Your job is to return every line of the listing holding the string "bulk".

Raw data: Begin

According to r2SCAN meta-GGA, H interstitial in amorphous Ga-Zn-O (Ga:Zn = 2:1) (charge state -1, H bonded to Ga (1.57 Å), closest O 2.73 Å away from H) (remark: a learned potential made the glass; this method's wavenumbers just missed their lab check) has a highest harmonic vibrational frequency of H of 1846 cm-1 and a net atomic charge of H from Bader analysis of -0.42 e.

At the harmonic transition-state theory on r²SCAN+rVV10//rev-vdW-DF2 level, the reaction CHCO* → CH* + CO* on Ir(211) (remark: the same calculation in rev-vdW-DF2 missed its lab check on barriers) shows a log10 k_fwd (s⁻¹) at 200 °C of 7.9, a log10 k_fwd (s⁻¹) at 300 °C of 9.0, a log10 k_fwd (s⁻¹) at 400 °C of 9.8 and a log10 k_b (s⁻¹ per site, unit coverages) at 300 °C of -2.5.

At the harmonic transition-state theory on rev-vdW-DF2 level, MoO(acac)* dissociation to Mo(acac)* + O* on the (110) surface of molybdenum (acac: acetylacetonate) (remark: this method missed its lab check on barriers; the barrier may be far too high, as the path may not begin at the reactant's lowest pose) shows a log10 k_fwd (s⁻¹) at 200 °C of 1.6, a log10 k_fwd (s⁻¹) at 300 °C of 3.6, a log10 k_fwd (s⁻¹) at 400 °C of 4.9 and a log10 k_b (s⁻¹ per site, unit coverages) at 300 °C of 5.6.

At the CCSD(T)//ωB97X-D3(BJ) level, the fragmentation of an isolated Ir(CO)(PH3) molecule into Ir(PH3)⁻ and CO upon electron attachment (remark: not checked against measurements; a ground state's spin is unsure) shows a 0 K thermochemical threshold energy of 1.60 eV.

At the HSE06 on r²SCAN+rVV10 geometries level, antipolar orthorhombic ZrO2 (Pbca) with 12.5% of the cations replaced by Y and 6.25% of the anions by F (stress-free, Zr28Y4O60F4 SQS supercell, one configuration) (remark: not checked against measurements) shows a calculated bandgap (counting any defect levels) of 5.46 eV.

According to r2SCAN meta-GGA, Ru on the Al site in ruthenium monoaluminide [Pm-3m] has a point-defect relaxation volume from a 108-site supercell calculation of 2.4 Å³, a QTAIM charge of the Ru antisite atom of 0.07 e and a Ru antisite magnetic moment of 1.42 μ_B.

At the ωB97X-D3(BJ) level, gaseous SiMe(NC4H8)⁻ (doublet, anion of: methyl(pyrrolidino)silicon) (remark: more diffuse functions might bind the anion more; the ion is at best metastable) shows a ZPVE of 4.218 eV.

According to r²SCAN+rVV10, a neutral C atom on Si's site in hydrogen-covered silicon (001)-2×1 surface with its in-plane lattice parameter changed by +3.0% (periodic surface cell, 2.51 nm²) has an average C–host bond length in the topmost atomic layer of 1.99 Å, a d_mean of the C–host bonds, C in the 2nd atomic layer of 2.00 Å, a mean length of the C atom's bonds to the host (in the third atomic layer (between the dimer rows)) of 2.06 Å, a mean length of the C atom's bonds to the host (in the third atomic layer (under a dimer row)) of 2.00 Å, a mean length of the C atom's bonds to the host (in the fourth atomic layer (between the dimer rows)) of 2.05 Å and a mean length of the C atom's bonds to the host (in the fourth atomic layer (under a dimer row)) of 2.01 Å.

At the transition-state theory on optB88-vdW//r²SCAN+rVV10 level, the reaction [C6H13S]* + HfCl4 → Cl* + [C6H13S]HfCl3 at a full inhibitor layer of hexanethiol (bound by HexSH → C6H13S* + ½ H2; 5.7 per nm²) on clean Ru(0001) (cell footprint 1.57 nm², gas pressure set to 10 Pa) (remark: not checked against measurements; from a constrained structure, not a true saddle; the separated products may be too high; the top may be a constrained point on the way into the layer; with estimated vibrations) shows a log10 of the net rate per site in s⁻¹ at 150 °C, ignoring competing reactions of -31.7, a log10 of the net rate per site in s⁻¹ at 250 °C, ignoring competing reactions of -25.8 and a log10 of the net rate per site in s⁻¹ at 350 °C, ignoring competing reactions of -21.7.

At the RPBE//rev-vdW-DF2 level, the cleavage of adsorbed SiH2N(CH3)2 into adsorbed SiHN(CH3)2 and one H adatom on the Si-terminated (021) face of TiSi2 in the C49 structure (lattice constants ordered a < c < b) (remark: not checked against measurements) shows a reaction energy with each species adsorbed separately of -0.53 eV.

At the r²SCAN+rVV10 level, O3 on θ-TaN(0001), clean Ta-terminated slab (coverage 1.12 per nm², reacted: split into 3 × O (on Ta), 2 O-O bonds opened) (remark: the surface is metastable, as it has a lower form) shows a length of the shortest adsorbate-to-surface O-Ta bond of 1.99 Å.

At the ωB97M-V/SMD//B3LYP-D4 level, B–O bond scission via acidic hydrolysis with H3O⁺(aq) in the B(OH)2–OSi(OH)3 cluster model of borosilicate glass (associative attack at 1 molar etchant, with 3 more water molecules included explicitly) (remark: this method missed its lab check; probably too high, as the hydronium must stay beside the bond) shows an effective activation Gibbs energy at 25 °C (maximum rise above the lowest preceding minimum, reactants included) of 75.5 kJ mol⁻¹, a decadic logarithm of the Eyring–Polanyi rate per bond in s⁻¹ at 25 °C with etchant at 1 mol dm⁻³ of -0.4 and a log_10 of the second-order transition-state theory rate constant per bond in M⁻¹ s⁻¹ (25 °C, dilute limit) of -0.4.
{"compound": "chalcopyrite ZnSiSb2", "method": "rev-vdW-DF2", "bulk modulus [GPa]": 49}
{"compound": "W2NbC2", "space_group": "R-3m", "method": "HSE06", "bulk modulus [GPa]": 342}
{"compound": "AlGeO3", "space_group": "P-31m", "method": "PET-MAD-S 1.6 (machine-learned potential)", "bulk modulus [GPa]": 134}
{"compound": "PtGaSi", "space_group": "P4/nmm", "method": "SevenNet-0 (machine-learned potential)", "remark": "doubtful: it relaxed to a cell whose proportions differ from the given one's by over 8%", "bulk modulus [GPa]": 132}
{"compound": "MoW4Ta", "space_group": "P-3m1", "method": "PBEsol", "bulk modulus [GPa]": 298}
{"compound": "Cd2CuAs2O8", "space_group": "P-1", "method": "PBEsol", "bulk modulus [GPa]": 62}
{"compound": "BeSiAs2", "space_group": "Pna21", "method": "HISS", "bulk modulus [GPa]": 89}
{"compound": "La4ZnIn", "space_group": "P4/mmm", "method": "PBEsol", "bulk modulus [GPa]": 36}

{"formula": "initially bare TiN(100), after adsorbing 8.4 Cl per nm²", "case": "0.71 nm² cell", "xc": "r2SCAN+rVV10", "initial mean Bader charge of surface Ti later bonded to 1 added Cl [e]": 1.84, "mean Bader charge of surface Ti bonded to 1 added Cl, after modification [e]": 2.00, "mean Ti–N back-bond length before modification, for back bonds that stay intact, surface Ti bonded to 1 of the added Cl [angstrom]": 2.092, "avg. Ti-N back bond length, modified surface, intact bonds, surface Ti with 1 added Cl [angstrom]": 2.159}
{"formula": "bare Pt(111) following chlorine adsorption, 15.0 × 10¹⁴ cm⁻² Cl added", "case": "0.80 nm^2 surface supercell", "xc": "r2SCAN+rVV10", "remark": "a rebuilt layer, which a real surface needn't reach; r2SCAN+rVV10's magnetism here may be an artefact", "initial mean Bader charge of surface Pt later bonded to 1 added Cl [e]": -0.04, "mean Bader charge of surface Pt bonded to 1 added Cl, after modification [e]": 0.15, "mean d(Pt–Pt) of intact back bonds, pre-modification, surface Pt receiving 1 added Cl [angstrom]": 2.782, "⟨d(Pt–Pt)⟩ of the intact back bonds after modification for surface Pt bonded to 1 of the added Cl atoms [angstrom]": 2.777}
{"formula": "bare Rh(111) following hydrogen adsorption, 16.1 × 10¹⁴ cm⁻² H added", "case": "0.75 nm^2 surface supercell", "xc": "r2SCAN+rVV10", "remark": "r2SCAN+rVV10's magnetism here may be an artefact", "initial mean Bader charge of surface Rh later bonded to 3 added H [e]": -0.05, "mean Bader charge of surface Rh bonded to 3 added H, after modification [e]": 0.13, "mean d(Rh–Rh) of intact back bonds, pre-modification, surface Rh receiving 3 added H [angstrom]": 2.668, "⟨d(Rh–Rh)⟩ of the intact back bonds after modification for surface Rh bonded to 3 of the added H atoms [angstrom]": 2.683}

First-principles data

- Cd2SeTe (P3m1, trigonal): bond-order (force field) energy relative to the Cm phase 6.31 meV/atom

Raw data: End

● Solution to this exercise
{"compound": "chalcopyrite ZnSiSb2", "method": "rev-vdW-DF2", "bulk modulus [GPa]": 49}
{"compound": "W2NbC2", "space_group": "R-3m", "method": "HSE06", "bulk modulus [GPa]": 342}
{"compound": "AlGeO3", "space_group": "P-31m", "method": "PET-MAD-S 1.6 (machine-learned potential)", "bulk modulus [GPa]": 134}
{"compound": "PtGaSi", "space_group": "P4/nmm", "method": "SevenNet-0 (machine-learned potential)", "remark": "doubtful: it relaxed to a cell whose proportions differ from the given one's by over 8%", "bulk modulus [GPa]": 132}
{"compound": "MoW4Ta", "space_group": "P-3m1", "method": "PBEsol", "bulk modulus [GPa]": 298}
{"compound": "Cd2CuAs2O8", "space_group": "P-1", "method": "PBEsol", "bulk modulus [GPa]": 62}
{"compound": "BeSiAs2", "space_group": "Pna21", "method": "HISS", "bulk modulus [GPa]": 89}
{"compound": "La4ZnIn", "space_group": "P4/mmm", "method": "PBEsol", "bulk modulus [GPa]": 36}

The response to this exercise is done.